**TASK PROMPT**
Even if a line seems odd, print it as it is, and include every record.

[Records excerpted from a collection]
-- Opening Marker --

Cu 2.907 10.07 6
Cu 1.454 0 8.055
Cu 5.814 0 8.055
Cu 10.174 0 8.055
Cu -0.727 1.259 8.055
Cu 3.634 1.259 8.055
Cu 7.994 1.259 8.055
Cu 1.454 2.518 8.055
Cu 5.814 2.518 8.055
Cu 10.174 2.518 8.055
Cu -0.727 3.776 8.055
Cu 3.634 3.776 8.055
Cu 7.994 3.776 8.055
Cu -2.907 5.035 8.055
Cu 1.454 5.035 8.055
Cu 5.814 5.035 8.055
Cu -0.727 6.294 8.055
Cu 3.634 6.294 8.055
Cu 7.994 6.294 8.055
Cu -2.907 7.553 8.055
Cu 1.454 7.553 8.055
Cu 5.814 7.553 8.055
Cu -5.087 8.811 8.055
Cu -0.727 8.811 8.055
Cu 3.634 8.811 8.055
Cu -2.907 10.07 8.055
Cu 1.454 10.07 8.055
Cu 5.814 10.07 8.055
Cu -0.019 5.021 10.045
Cu 2.153 1.241 10.093
Cu 6.544 1.221 10.087
Cu 10.885 1.249 10.117
Cu 4.373 2.521 10.098
Cu 8.719 2.464 10.09
Cu 2.184 3.757 10.054
Cu 6.517 3.751 10.109
Cu 10.89 3.753 10.061
Cu 8.716 5.044 10.085
Cu 2.188 6.288 10.084
Cu 6.527 6.279 10.08
Cu -4.35 7.534 10.122
Cu 4.354 7.523 10.09
Cu -0.046 7.552 10.103
Cu 2.173 8.815 10.088
Cu 6.54 8.807 10.061
Cu -4.357 10.043 10.081
Cu -0.012 10.056 10.123
Cu 4.326 10.066 10.105
Cu -2.176 11.287 10.089
Cu 0.004 0.033 10.155
Cu 0.017 2.512 10.163
Cu 4.37 5.014 10.167
Cu -2.224 6.319 10.168
Cu -2.194 8.799 10.216
Cu 2.186 11.296 10.171
Cu 2.93 2.47 12.04
Cu 9.412 3.712 12.028
Cu -1.497 4.986 12.032
Cu 0.681 6.278 12.017
Cu 5.102 8.833 12.043
Cu 5.1 1.229 12.067
Cu -1.457 2.523 12.121
Cu 7.27 2.47 12.097
Cu 0.752 3.848 12.119
Cu 2.886 4.995 12.108
Cu 7.227 4.981 12.068
Cu 7.226 7.541 12.054
Cu 2.9 7.562 12.106
Cu 0.722 8.792 12.103
Cu 7.245 10.1 12.097
Cu -3.636 11.319 12.059
Cu 5.084 11.308 12.147
Cu 7.283 0.015 12.186
Cu 5.097 6.321 12.205
Cu -3.71 8.803 12.212
Cu -1.427 10.07 12.248
Cu 9.477 1.183 12.34
Cu 5.083 3.711 12.326
Cu 9.35 6.188 12.322
Cu -1.463 7.455 12.338
Cu 2.852 10.007 12.338
Cu 0.771 1.323 12.441
C 1.558 4.492 13.918
C 2.225 8.401 13.926
H 2.575 7.347 14.028
C 10.507 1.516 14.067
H 1.148 8.337 14.139
C -4.421 8.866 14.077
H -1.593 4.941 14.224
H 2.575 4.851 14.151
C 8.733 6.371 14.192
C 5.272 6.464 14.18
H 7.662 9.3 14.191
C -1.266 10.08 14.224
C 0.992 2.048 14.3
H 9.118 3.732 14.334
C 4.918 3.987 14.251
H 0.9 5.272 14.313
C -1.343 7.575 14.294
H 4.876 9.302 14.259
H 5.073 1.302 14.404
O 11.207 2.45 14.359
H 6.236 6.859 14.508
H 4.523 7.151 14.575
H -3.737 9.521 14.623
H -0.365 10.593 14.575
H -2.123 10.652 14.59
H 6.517 10.99 14.638
H 3.356 1.568 14.748
N 1.348 3.298 14.737
H 7.418 3.718 14.834
N 8.602 7.59 14.781
N 5.06 5.192 14.862
N -1.316 8.789 14.901
Ru 9.508 0.088 15
C 2.849 9.159 15.036
C 4.369 1.722 15.124
C 8.418 4.057 15.103
C 4.227 9.543 15.102
N 8.458 5.496 15.204
N 4.655 3.127 15.278
C -1.467 5.248 15.266
N -1.391 6.69 15.338
C 7.928 1.027 15.4
N 0.804 1.361 15.464
C -6.1 11.301 15.574
H -0.567 4.788 15.668
H -2.319 4.893 15.84
H -5.214 10.695 15.763
O 7.03 1.494 15.961
H 4.502 1.226 16.083
C 1.379 3.363 16.114
H 8.709 3.622 16.059
C 8.272 7.477 16.111
H 0.986 9.445 16.069
H 4.714 9.501 16.072
C 2.053 9.622 16.104
C 4.9 5.083 16.226
C -1.369 8.67 16.273
C 8.181 6.153 16.381
H 6.271 11.182 16.389
C 4.648 3.777 16.489
C -1.41 7.346 16.549
C 10.309 0.634 16.584
C 1.033 2.14 16.574
H 1.65 4.269 16.627
H 8.14 8.34 16.741
H 4.984 5.939 16.873
H -1.365 9.532 16.918
H 2.476 9.724 17.095
H 7.945 5.621 17.287
H 4.463 3.258 17.413
O 10.812 1.052 17.538
H -1.466 6.814 17.483
H 0.904 1.761 17.573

-- Closing Marker --

**EXERCISE ANSWER**
Cu 2.907 10.07 6
Cu 1.454 0 8.055
Cu 5.814 0 8.055
Cu 10.174 0 8.055
Cu -0.727 1.259 8.055
Cu 3.634 1.259 8.055
Cu 7.994 1.259 8.055
Cu 1.454 2.518 8.055
Cu 5.814 2.518 8.055
Cu 10.174 2.518 8.055
Cu -0.727 3.776 8.055
Cu 3.634 3.776 8.055
Cu 7.994 3.776 8.055
Cu -2.907 5.035 8.055
Cu 1.454 5.035 8.055
Cu 5.814 5.035 8.055
Cu -0.727 6.294 8.055
Cu 3.634 6.294 8.055
Cu 7.994 6.294 8.055
Cu -2.907 7.553 8.055
Cu 1.454 7.553 8.055
Cu 5.814 7.553 8.055
Cu -5.087 8.811 8.055
Cu -0.727 8.811 8.055
Cu 3.634 8.811 8.055
Cu -2.907 10.07 8.055
Cu 1.454 10.07 8.055
Cu 5.814 10.07 8.055
Cu -0.019 5.021 10.045
Cu 2.153 1.241 10.093
Cu 6.544 1.221 10.087
Cu 10.885 1.249 10.117
Cu 4.373 2.521 10.098
Cu 8.719 2.464 10.09
Cu 2.184 3.757 10.054
Cu 6.517 3.751 10.109
Cu 10.89 3.753 10.061
Cu 8.716 5.044 10.085
Cu 2.188 6.288 10.084
Cu 6.527 6.279 10.08
Cu -4.35 7.534 10.122
Cu 4.354 7.523 10.09
Cu -0.046 7.552 10.103
Cu 2.173 8.815 10.088
Cu 6.54 8.807 10.061
Cu -4.357 10.043 10.081
Cu -0.012 10.056 10.123
Cu 4.326 10.066 10.105
Cu -2.176 11.287 10.089
Cu 0.004 0.033 10.155
Cu 0.017 2.512 10.163
Cu 4.37 5.014 10.167
Cu -2.224 6.319 10.168
Cu -2.194 8.799 10.216
Cu 2.186 11.296 10.171
Cu 2.93 2.47 12.04
Cu 9.412 3.712 12.028
Cu -1.497 4.986 12.032
Cu 0.681 6.278 12.017
Cu 5.102 8.833 12.043
Cu 5.1 1.229 12.067
Cu -1.457 2.523 12.121
Cu 7.27 2.47 12.097
Cu 0.752 3.848 12.119
Cu 2.886 4.995 12.108
Cu 7.227 4.981 12.068
Cu 7.226 7.541 12.054
Cu 2.9 7.562 12.106
Cu 0.722 8.792 12.103
Cu 7.245 10.1 12.097
Cu -3.636 11.319 12.059
Cu 5.084 11.308 12.147
Cu 7.283 0.015 12.186
Cu 5.097 6.321 12.205
Cu -3.71 8.803 12.212
Cu -1.427 10.07 12.248
Cu 9.477 1.183 12.34
Cu 5.083 3.711 12.326
Cu 9.35 6.188 12.322
Cu -1.463 7.455 12.338
Cu 2.852 10.007 12.338
Cu 0.771 1.323 12.441
C 1.558 4.492 13.918
C 2.225 8.401 13.926
H 2.575 7.347 14.028
C 10.507 1.516 14.067
H 1.148 8.337 14.139
C -4.421 8.866 14.077
H -1.593 4.941 14.224
H 2.575 4.851 14.151
C 8.733 6.371 14.192
C 5.272 6.464 14.18
H 7.662 9.3 14.191
C -1.266 10.08 14.224
C 0.992 2.048 14.3
H 9.118 3.732 14.334
C 4.918 3.987 14.251
H 0.9 5.272 14.313
C -1.343 7.575 14.294
H 4.876 9.302 14.259
H 5.073 1.302 14.404
O 11.207 2.45 14.359
H 6.236 6.859 14.508
H 4.523 7.151 14.575
H -3.737 9.521 14.623
H -0.365 10.593 14.575
H -2.123 10.652 14.59
H 6.517 10.99 14.638
H 3.356 1.568 14.748
N 1.348 3.298 14.737
H 7.418 3.718 14.834
N 8.602 7.59 14.781
N 5.06 5.192 14.862
N -1.316 8.789 14.901
Ru 9.508 0.088 15
C 2.849 9.159 15.036
C 4.369 1.722 15.124
C 8.418 4.057 15.103
C 4.227 9.543 15.102
N 8.458 5.496 15.204
N 4.655 3.127 15.278
C -1.467 5.248 15.266
N -1.391 6.69 15.338
C 7.928 1.027 15.4
N 0.804 1.361 15.464
C -6.1 11.301 15.574
H -0.567 4.788 15.668
H -2.319 4.893 15.84
H -5.214 10.695 15.763
O 7.03 1.494 15.961
H 4.502 1.226 16.083
C 1.379 3.363 16.114
H 8.709 3.622 16.059
C 8.272 7.477 16.111
H 0.986 9.445 16.069
H 4.714 9.501 16.072
C 2.053 9.622 16.104
C 4.9 5.083 16.226
C -1.369 8.67 16.273
C 8.181 6.153 16.381
H 6.271 11.182 16.389
C 4.648 3.777 16.489
C -1.41 7.346 16.549
C 10.309 0.634 16.584
C 1.033 2.14 16.574
H 1.65 4.269 16.627
H 8.14 8.34 16.741
H 4.984 5.939 16.873
H -1.365 9.532 16.918
H 2.476 9.724 17.095
H 7.945 5.621 17.287
H 4.463 3.258 17.413
O 10.812 1.052 17.538
H -1.466 6.814 17.483
H 0.904 1.761 17.573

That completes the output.